ASSIGNMENT: Copy out the data so that nothing differs from the original.
╭─ GIVEN RECORDS
{"formula": "ordered Ga0.8Al0.2Sb", "sg": "Cm", "case": "neutral vacant Sb site (Va_Sb) (site 4 of 5), 30 atoms per supercell, pure elements as reference", "xc": "DFT (PBEsol)", "remark": "doubtful", "formation energy [eV]": 2.6}
{"formula": "Ta2Si", "sg": "I4/mcm", "case": "(100)-oriented surface, d_slab = 12.3 Å", "xc": "DFT (r2SCAN)", "density of states within about 0.2 eV of the Fermi level [states/eV per atom]": 0.723}
{"formula": "In2GaPSb2", "sg": "I-4m2", "case": "(100)-oriented surface, d_slab = 6.6 Å", "xc": "HISS", "remark": "doubtful: it includes the strain energy of another functional's geometry", "surface energy [J/m2]": 0.6}
{"formula": "In3Ga4P3As4", "sg": "R3m", "case": "neutral vacant In site (Va_In) (next to 4 P), 42 atoms per supercell, pure elements as reference", "xc": "r²SCAN+D3(BJ)", "remark": "doubtful: it includes the strain energy of another functional's geometry", "formation energy [eV]": 4.4}
{"formula": "NaMnBi", "sg": "P4/nmm", "case": "neutral Mn interstitial, 24-atom cell", "xc": "DFT (r2SCAN)", "remark": "doubtful: the moment doesn't fit the electron count, so bands are partly filled on this k-mesh", "net spin moment of the cell [μB]": 4.213, "largest spin moment on one atom [μB]": 4.055}
{"formula": "Co2Pt4CuAl", "sg": "Cm", "case": "(010)-oriented surface, d_slab = 6.8 Å", "xc": "hybrid DFT (HSE06)", "remark": "doubtful: it includes the strain energy of another functional's geometry", "surface energy [J/m2]": 1.8}
{"formula": "15R-ZnS", "sg": "R3m", "xc": "DFT (LDA)", "calculated widest gap near the Fermi level [eV]": 2.421, "calculated gap between filled and empty levels [eV]": 2.421, "measured": "ZnS (phase not stated): band gap 3.6 eV (bulk)"}
{"formula": "MgPbSnS3", "sg": "P3m1", "case": "Al substituting for Sn, 1 in 4", "xc": "PET-OMat-S+D3(BJ) (machine-learned potential)", "substitution energy [eV]": -0.1}
{"formula": "La2Pt3Ga4Al", "sg": "P-4m2", "case": "Ba substituting for La, 1 in 8", "xc": "DFT (PBEsol)", "substitution energy [eV]": 1.1}
{"formula": "B6C", "sg": "R-3m", "case": "Ga-on-C substitution (Ga_C), 12.5% Ga doping", "xc": "DFT (PBEsol)", "density of states within about 0.4 eV of the Fermi level [states/eV per atom]": 0.079}
{"formula": "Ti5Ta", "sg": "P-62m", "case": "(10-10)-oriented surface, d_slab = 17.4 Å", "xc": "EAM (force field)", "surface energy [J/m2]": 1.4}
{"formula": "ZrCoGe", "sg": "Pnma", "case": "(010)-oriented surface, d_slab = 7.8 Å", "xc": "optPBE-vdW", "work function [eV]": 4.4}
{"formula": "Mg3Ga2Si3N8", "sg": "P-4", "case": "neutral Mg antisite on the Ga site (Mg_Ga) (site 2 of 2), supercell of 32 atoms", "xc": "B3PW91", "calculated widest gap near the Fermi level [eV]": 3.874, "calculated gap between filled and empty levels [eV]": 0.000, "net spin moment of the cell [μB]": 1, "largest spin moment on one atom [μB]": 0.156}
{"formula": "ordered W0.5Mo0.5S0.75Te1.25", "sg": "P3m1", "case": "Nb-on-W substitution (Nb_W) (next to 6 Te), 25% Nb doping", "xc": "DFT (LDA)", "remark": "doubtful", "net spin moment of the cell [μB]": 0.438, "largest spin moment on one atom [μB]": 0.164}
{"formula": "Pt2Ge", "sg": "P31m", "case": "Sb substituting for Pt (10-fold site), 1 in 18", "xc": "DFT (r2SCAN)", "density of states within about 0.4 eV of the Fermi level [states/eV per atom]": 0.309}
{"formula": "Pb2SnSSe2", "sg": "Imm2", "case": "(100) surface, 8.4 Å film", "xc": "hybrid DFT (HSE06)", "calculated smallest direct gap [eV]": 1.629}
{"formula": "Cd4AsSe2I", "sg": "I-42m", "xc": "DFT (LDA)", "calculated widest gap near the Fermi level [eV]": 0.275, "calculated gap between filled and empty levels [eV]": 0.275}
{"formula": "ordered Ti2Ru3BiSb0.5As0.5", "sg": "Cm", "xc": "hybrid DFT (HSE06)", "calculated band gap [eV]": 1.0}
{"formula": "EuTl3", "sg": "Pm-3m", "xc": "PBEsol+SOC", "density of states within about 0.2 eV of the Fermi level [states/eV per atom]": 1.070, "largest spin moment on one atom [μB]": 6.514, "largest orbital moment on one atom, in size [μB]": 0.388}
{"formula": "YSc3In2N6", "sg": "P-3m1", "case": "Sn-on-In substitution (Sn_In), 1 out of 8", "xc": "PET-MAD-S 1.6+D3(BJ) (machine-learned potential)", "substitution energy [eV]": 0.2}
{"formula": "ScAuZn", "sg": "P-62m", "xc": "AM05", "remark": "doubtful: it includes the strain energy of another functional's geometry", "formation energy [eV/atom]": -0.6}
{"formula": "Cd2ZnSeTe2", "sg": "Cmc21", "case": "(100)-oriented surface, d_slab = 19.8 Å", "xc": "DFT (LDA)", "ionization energy [eV]": 5.5}
{"formula": "Y2Ge3N4O3", "sg": "P-421m", "case": "(100)-oriented surface, d_slab = 11.7 Å", "xc": "r²SCAN+D3(BJ)", "electron affinity [eV]": 3.0}
{"formula": "Mn3Ga2Al", "sg": "Cmmm", "case": "(100) surface, 7.6 Å film", "xc": "hybrid DFT (HSE06)", "work function [eV]": 4.2}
╰─
ANSWER FOR THIS EXERCISE:
{"formula": "ordered Ga0.8Al0.2Sb", "sg": "Cm", "case": "neutral vacant Sb site (Va_Sb) (site 4 of 5), 30 atoms per supercell, pure elements as reference", "xc": "DFT (PBEsol)", "remark": "doubtful", "formation energy [eV]": 2.6}
{"formula": "Ta2Si", "sg": "I4/mcm", "case": "(100)-oriented surface, d_slab = 12.3 Å", "xc": "DFT (r2SCAN)", "density of states within about 0.2 eV of the Fermi level [states/eV per atom]": 0.723}
{"formula": "In2GaPSb2", "sg": "I-4m2", "case": "(100)-oriented surface, d_slab = 6.6 Å", "xc": "HISS", "remark": "doubtful: it includes the strain energy of another functional's geometry", "surface energy [J/m2]": 0.6}
{"formula": "In3Ga4P3As4", "sg": "R3m", "case": "neutral vacant In site (Va_In) (next to 4 P), 42 atoms per supercell, pure elements as reference", "xc": "r²SCAN+D3(BJ)", "remark": "doubtful: it includes the strain energy of another functional's geometry", "formation energy [eV]": 4.4}
{"formula": "NaMnBi", "sg": "P4/nmm", "case": "neutral Mn interstitial, 24-atom cell", "xc": "DFT (r2SCAN)", "remark": "doubtful: the moment doesn't fit the electron count, so bands are partly filled on this k-mesh", "net spin moment of the cell [μB]": 4.213, "largest spin moment on one atom [μB]": 4.055}
{"formula": "Co2Pt4CuAl", "sg": "Cm", "case": "(010)-oriented surface, d_slab = 6.8 Å", "xc": "hybrid DFT (HSE06)", "remark": "doubtful: it includes the strain energy of another functional's geometry", "surface energy [J/m2]": 1.8}
{"formula": "15R-ZnS", "sg": "R3m", "xc": "DFT (LDA)", "calculated widest gap near the Fermi level [eV]": 2.421, "calculated gap between filled and empty levels [eV]": 2.421, "measured": "ZnS (phase not stated): band gap 3.6 eV (bulk)"}
{"formula": "MgPbSnS3", "sg": "P3m1", "case": "Al substituting for Sn, 1 in 4", "xc": "PET-OMat-S+D3(BJ) (machine-learned potential)", "substitution energy [eV]": -0.1}
{"formula": "La2Pt3Ga4Al", "sg": "P-4m2", "case": "Ba substituting for La, 1 in 8", "xc": "DFT (PBEsol)", "substitution energy [eV]": 1.1}
{"formula": "B6C", "sg": "R-3m", "case": "Ga-on-C substitution (Ga_C), 12.5% Ga doping", "xc": "DFT (PBEsol)", "density of states within about 0.4 eV of the Fermi level [states/eV per atom]": 0.079}
{"formula": "Ti5Ta", "sg": "P-62m", "case": "(10-10)-oriented surface, d_slab = 17.4 Å", "xc": "EAM (force field)", "surface energy [J/m2]": 1.4}
{"formula": "ZrCoGe", "sg": "Pnma", "case": "(010)-oriented surface, d_slab = 7.8 Å", "xc": "optPBE-vdW", "work function [eV]": 4.4}
{"formula": "Mg3Ga2Si3N8", "sg": "P-4", "case": "neutral Mg antisite on the Ga site (Mg_Ga) (site 2 of 2), supercell of 32 atoms", "xc": "B3PW91", "calculated widest gap near the Fermi level [eV]": 3.874, "calculated gap between filled and empty levels [eV]": 0.000, "net spin moment of the cell [μB]": 1, "largest spin moment on one atom [μB]": 0.156}
{"formula": "ordered W0.5Mo0.5S0.75Te1.25", "sg": "P3m1", "case": "Nb-on-W substitution (Nb_W) (next to 6 Te), 25% Nb doping", "xc": "DFT (LDA)", "remark": "doubtful", "net spin moment of the cell [μB]": 0.438, "largest spin moment on one atom [μB]": 0.164}
{"formula": "Pt2Ge", "sg": "P31m", "case": "Sb substituting for Pt (10-fold site), 1 in 18", "xc": "DFT (r2SCAN)", "density of states within about 0.4 eV of the Fermi level [states/eV per atom]": 0.309}
{"formula": "Pb2SnSSe2", "sg": "Imm2", "case": "(100) surface, 8.4 Å film", "xc": "hybrid DFT (HSE06)", "calculated smallest direct gap [eV]": 1.629}
{"formula": "Cd4AsSe2I", "sg": "I-42m", "xc": "DFT (LDA)", "calculated widest gap near the Fermi level [eV]": 0.275, "calculated gap between filled and empty levels [eV]": 0.275}
{"formula": "ordered Ti2Ru3BiSb0.5As0.5", "sg": "Cm", "xc": "hybrid DFT (HSE06)", "calculated band gap [eV]": 1.0}
{"formula": "EuTl3", "sg": "Pm-3m", "xc": "PBEsol+SOC", "density of states within about 0.2 eV of the Fermi level [states/eV per atom]": 1.070, "largest spin moment on one atom [μB]": 6.514, "largest orbital moment on one atom, in size [μB]": 0.388}
{"formula": "YSc3In2N6", "sg": "P-3m1", "case": "Sn-on-In substitution (Sn_In), 1 out of 8", "xc": "PET-MAD-S 1.6+D3(BJ) (machine-learned potential)", "substitution energy [eV]": 0.2}
{"formula": "ScAuZn", "sg": "P-62m", "xc": "AM05", "remark": "doubtful: it includes the strain energy of another functional's geometry", "formation energy [eV/atom]": -0.6}
{"formula": "Cd2ZnSeTe2", "sg": "Cmc21", "case": "(100)-oriented surface, d_slab = 19.8 Å", "xc": "DFT (LDA)", "ionization energy [eV]": 5.5}
{"formula": "Y2Ge3N4O3", "sg": "P-421m", "case": "(100)-oriented surface, d_slab = 11.7 Å", "xc": "r²SCAN+D3(BJ)", "electron affinity [eV]": 3.0}
{"formula": "Mn3Ga2Al", "sg": "Cmmm", "case": "(100) surface, 7.6 Å film", "xc": "hybrid DFT (HSE06)", "work function [eV]": 4.2}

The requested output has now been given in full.